[The problem]
From the line with "Task: estimate the ML-HSE06" through the line with "Answer: hole barrier", repeat the entries verbatim, both end lines included, and add nothing.

□ □ □

Approximate values from a learned model for known or invented materials (not simulated directly).

Within ML-r2SCAN+rVV10 with HSE06 band edges, Cmcm NiB(111) on F-43m Li2AgSb(110) (remark: this method failed a lab check) is found to have an electron barrier of 0.90 eV.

Task: estimate the ML-r2SCAN+rVV10 result for amorphous Sb36As13Sn6Al45 (remark: a learned potential made the glass).
Answer: formation energy -0.19 eV/atom

Q: What does ML-r2SCAN with HSE06 band edges give for N at the O position in TbPO4 (I4_1/amd, #141) (in the growth that favours it most) (remark: further charges may be stable)?
A: The formation energy with Fermi level in mid gap is 1.13 eV.

Task: estimate the ML-r2SCAN+rVV10 with HSE06 band edges result for P4/nmm PaAs2(001) on F-43m SiC(110) (remark: this method failed a lab check).
Answer: electron barrier 0.54 eV

Task: estimate the ML-r2SCAN meta-GGA result for the (001) surface of CdGeAsP (I212121) (from the bulk band edges).
Answer: ionization energy 5.24 eV

Task: estimate the ML-HSE06 with spin–orbit coupling result for the Zn0.5Mg0.5Se/germanium heterojunction, pseudomorphic on In0.475Al0.525As(110) (remark: this method failed a lab check).
Answer: hole barrier from the first layer into the second -2.04 eV

Q: What does ML-r2SCAN meta-GGA give for the (111) face of ZrCo7 (P4/mmm, #123)?
A: The surface energy is 2.31 J/m2.

Q: What does ML-r2SCAN meta-GGA give for the Sn_Sc + Sc_Sn antisite pair in Sc5Sn6 (Cmmm, #65) (charge: 0)?
A: The energy to exchange two nearby atoms is 2.04 eV.

Q: What does ML-r2SCAN meta-GGA give for the (331) face of ScIrCuAl (F-43m, #216)?
A: The work function is 3.79 eV.

Task: estimate the ML-r2SCAN meta-GGA result for the (113) face of La2Mg (P4/mmm, #123).
Answer: work function 3.02 eV

Q: What does ML-r2SCAN+rVV10 give for P4_2/mnm tin dioxide (100) on P2/c lutetium tantalate (010) (remark: this method failed a lab check)?
A: The work of separation is 1.04 J/m².

Q: What does ML-r2SCAN meta-GGA give for RhSi3As2 (P1, #1) (remark: without LO-TO splitting)?
A: The highest zone-center phonon frequency is 476 cm-1.

Q: What does ML-r2SCAN+rVV10 with HSE06 band edges give for S on the Mo site in MoSeS (P-3m1, #164) (in the growth that favours it most) (remark: further charges may be stable)?
A: The formation energy with Fermi level in mid gap is 3.87 eV.

Q: What does ML-r2SCAN meta-GGA give for Mn4GeAsN2 (P-6m2, #187)?
A: The plasma frequency is 2.78 eV.

Task: estimate the ML-r2SCAN+U result for Rb4NaNp3O12 (I4/mmm, #139).
Answer: hole mass 14.0 m_e

Q: What does ML-r2SCAN meta-GGA give for Mn2Zn4Mo3Au20 (Imma)?
A: The shear modulus is 33.2 GPa.

Q: What does ML-r2SCAN+D3 give for a-As33S67 (remark: a learned potential made the glass)?
A: The estimated gap without tail states is 2.14 eV.

Q: What does ML-r2SCAN+rVV10 give for amorphous 61.3Bi2O3–38.7TeO2 (mol%) (remark: a learned potential made the glass)?
A: The Young's modulus is 40.6 GPa.

Task: estimate the ML-r2SCAN+rVV10 result for LaSb3O6(PO4)2 (R-3m).
Answer: mean electron effective mass 0.53 m_e

Q: What does ML-HSE06 with spin–orbit coupling give for In0.1875Al0.625Ga0.1875N/Mg0.125Zn0.875O on GaN(0001) (remark: this method failed a lab check)?
A: The hole barrier from the first layer into the second is -0.23 eV.

Task: estimate the ML-r2SCAN with HSE06's shift result for a-Si20Mg3S77 (remark: a learned potential made the glass; this method failed a lab check).
Answer: estimated Tauc gap 2.87 eV

Task: estimate the ML-r2SCAN meta-GGA result for a dilute Ru impurity in Nb.
Answer: heat of solution from its element -1.14 eV

Task: estimate the ML-r2SCAN meta-GGA result for a dilute Pt impurity in Mo.
Answer: heat of solution from its element 0.33 eV

Q: What does ML-r2SCAN+rVV10 give for a neutral Cl vacancy in TlCd3Cl7 (C2/m) (Cl-rich)?
A: The formation energy is 3.44 eV.

Q: What does ML-r2SCAN+rVV10 give for Pm-3m SrMg(100) on Pnma yttrium fluoride (010) (remark: this method failed a lab check)?
A: The work of separation is 0.49 J/m².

# Surrogate-model predictions for known or invented materials

Crystal, Method, Remark, Material density [g/cm3]
glassy zirconium titanium niobium oxide (Zr0.58Ti0.34Nb0.08O2.04), ML-r2SCAN+rVV10, a learned potential made the glass, 4.96
"melt-quenched amorphous Fe-B-Ti (30 at.% B and 5 at.% Ti, balance Fe)", ML-r²SCAN, a learned potential made the glass, 6.96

- niobium oxide (Nb2O5) (Cmcm), at 300 K: ML-r2SCAN phonon thermal conductivity of the isotopically pure crystal 7 W/m·K
- MgZn3O4 (P-43m), (210) surface: ML-r2SCAN surface energy σ 1.6 J/m^2
- Sr6Zr7Ti(BO3)14 (R-3): ML-r2SCAN predicted E_gap 0.8 eV
- potassium niobium selenide (K3NbSe4) (Pnma), selenium-site bromine: ML-r2SCAN+rVV10 with HSE06 band edges (remark: further charges may be stable) charge-state transition level (+/0) referenced to the VBM 1.8 eV
- Li5NbO5 (C2/m): ML-PBE0 predicted E_gap 5.6 eV
- ScNi2Ga–ZnSe(001) interface: ML-r2SCAN with HSE06 band edges (remark: this method failed a lab check) electron injection barrier 0.6 eV
- SrY3Fe4B8Ir4Rh2 (Fmmm): ML-r2SCAN predicted E_gap 0.0 eV
- silver copper tantalum oxide (Ag3CuTa12O32) (P222): ML-HSE06 predicted E_gap 2.7 eV
- interface of In0.25Al0.25Ga0.5As with ZnS0.3125Se0.625Te0.0625 grown on GaAs0.8125Sb0.1875(110): ML-HSE06+SOC (remark: this method failed a lab check) valence band step from the second layer to the first layer 0.8 eV
- lanthanum calcium manganese oxide (LaCa6Mn3O12) (P2/c), (010) slab: ML-r2SCAN surface energy σ 1.0 J/m^2
- WGe2–3C-SiC(110) interface: ML-r2SCAN interfacial energy γ 2.5 J/m^2
- a-TeO2–TiO2 (88 mol% TeO2, 12 mol% TiO2): ML-r2SCAN with HSE06's shift (remark: a learned potential made the glass; this method failed a lab check) predicted Tauc optical gap 3.5 eV
- Cu2SiSe2S (Cmc21), (100) slab, from the bulk band edges: ML-HSE06 E_vac − E_VBM 5.4 eV
- Bi (C2/m), dilute Cr solute: ML-r2SCAN+rVV10 solution enthalpy referenced to the pure solute element 1.3 eV
- scheelite-type CaWO4, (101) slab, from the bulk band edges: ML-r2SCAN E_vac − E_VBM 6.5 eV
- ScAl8SiSnB (P-6m2), (0001) slab: an ML model of the study of adsorption in HSE06 (starting from r2SCAN's structures) HSE06 adsorption energy of OH -0.9 eV
- a-(Al2O3)0.367(Nb2O5)0.339(La2O3)0.128(SiO2)0.165: ML-r2SCAN+rVV10 (remark: a learned potential made the glass) elastic modulus (E) 94 GPa
- Pb in the Au matrix (T = 600 K): ML-r2SCAN Gibbs energy of GB segregation -0.5 eV
- Ca3IrGe3 (C2/m): ML-r2SCAN formation energy per atom -0.7 eV/atom
- Al0.9Y0.1O1.5/GaN interface: ML-r2SCAN with hybrid band edges (remark: a learned potential made the glass; this method failed a lab check) conduction band offset (insulator minus the semiconductor) 2.4 eV
- Zr0.7Ga0.3O1.85/4H-SiC interface: ML-r2SCAN with hybrid band edges (remark: a learned potential made the glass; this method failed a lab check) conduction band offset (insulator minus the semiconductor) 0.4 eV
- W5Si3 on Si(110): ML-r2SCAN interfacial energy γ 1.4 J/m^2
- BeSnGeAsP (I41md): ML-r2SCAN+rVV10 shear modulus 49 GPa
- a-Si26S74 (at.%): ML-HSE06 (remark: a learned potential made the glass) predicted band gap excluding tail states 3.8 eV
- Sc (Cmce), Ga in dilute solid solution: ML-r2SCAN+rVV10 solution enthalpy referenced to the pure solute element -1.2 eV
- Ta17CoAgSb3Se6 (Cm): ML-HSE06 predicted E_gap 0.0 eV
- P (Cmce), dilute substitutional germanium: ML-r2SCAN+rVV10 solution enthalpy referenced to the pure solute element 0.1 eV
- sodium silver phosphide (Na3Ag3P2) (R-3m): ML-r2SCAN+rVV10 hole effective mass 0.4 mₑ
- β-Al0.5Ga1.5O3/β-AlIn0.5Ga0.5O3 on β-Al0.5In0.25Ga1.25O3(010): an ML model of a dielectric-dependent hybrid+SOC (remark: this method failed a lab check) conduction band step from the first layer to the second layer -0.4 eV
- InAlBi2 (P3), (10-10) surface: ML-r2SCAN+rVV10 work function Φ 4.2 eV
- Sc3CoZn2 (P4/mmm): ML-r2SCAN predicted E_gap 0.0 eV
- LiBr(110) [Fm-3m]/BaMgF4(010) [Cmc21] interface: ML-r2SCAN+rVV10 (remark: this method failed a lab check) ideal work of separation 0.5 J/m^2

Properties predicted by machine learning for materials that may not exist (not calculations):

| Formula | Space group | Case | Method | Remark | Result |
|---|---|---|---|---|---|
| hexagonal Al3 Te1 Zr5(11-20) surface | P63/mcm, No. 193 | - | ML-DFT-r2SCAN | - | surface energy 1.63 J/m2 |
| Y5Bi4Te | I4/m | (110) surface | ML-r²SCAN+rVV10 | - | work function 3.37 eV |
| orthorhombic As2 Be1 Si1(101) surface | C222, No. 21 | - | ML-DFT-r2SCAN | - | ionization energy 5.33 eV |
| Pd(111) on WO3(−101) (monoclinic tungsten trioxide structure) | - | - | ML-r²SCAN+rVV10 with HSE06 band edges | - | electron barrier 0.11 eV |
| amorphous Ge18Sb48Se34 | - | - | ML-r²SCAN+rVV10 | a learned potential made the glass | formation energy -0.02 eV/atom |
| orthorhombic La1 N7 W2 Y2 | Cmc21, No. 36 | N antisite on the Y site | ML-DFT-HSE06 | further charges may be stable | transition level above valence band (+1/0) 0.96 eV |
| garnet-type Ca3Zn3Te2O12 | - | Li on the Zn site | ML-r²SCAN with HSE06 band edges | further charges may be stable | transition level above valence band (0/-1) 1.16 eV |
| Al11B6HW3 | P42/nmc | - | ML-DFT-r2SCAN | without LO-TO splitting | highest zone-center phonon frequency 872 cm-1 |
| hexagonal Cd1 Mg2 Se2 Te1 | P63mc, No. 186 | missing Se atom, in the growth that favours it most | ML-r²SCAN+rVV10 with HSE06 band edges | further charges may be stable | formation energy with Fermi level in mid gap 1.85 eV |
| monoclinic Ge1 Hf1 O6 Zn2(100) surface | P21/c, No. 14 | from the bulk band edges | ML-DFT-HSE06 | - | ionization energy 8.09 eV |
| single-layer ZrSe2/AuAl2 (111) interface | - | - | ML-r²SCAN+rVV10 | - | unrelaxed work of separation 0.85 J/m² |
| film of AlInAs2 (112) [zincblende (110)] on rhombohedral Ga2O3 (10-11), fit 2 | - | - | ML-r²SCAN+rVV10 with HSE06 band edges | - | valence offset (film less substrate) 3.52 eV |
| monoclinic scandium(III) selenide (Sc2Se3) | C2/m, No. 12 | (20-3) face | ML-RPBE | - | adsorption energy of OH by RPBE 0.41 eV |
| tetragonal Ag1 Cd1 Cu1 S4 Si1 | I-4, No. 82 | Rh on the Si site | ML-DD-RSH-CAM | further charges may be stable | transition level above valence band (0/-1) 1.81 eV |
| C13H13Br3O3 | P-1 | - | ML-DFT-HSE06 | - | estimated band gap 4.17 eV |
| tetragonal Ba1 In5 Y4(001) surface | P4/mmm, No. 123 | - | an ML model of the study of adsorption in HSE06+D4 (starting from r²SCAN's structures) | - | adsorption energy of CH3 by HSE06+D4 0.29 eV |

□ □ □

[Output below]
Task: estimate the ML-HSE06 with spin–orbit coupling result for the Zn0.5Mg0.5Se/germanium heterojunction, pseudomorphic on In0.475Al0.525As(110) (remark: this method failed a lab check).
Answer: hole barrier from the first layer into the second -2.04 eV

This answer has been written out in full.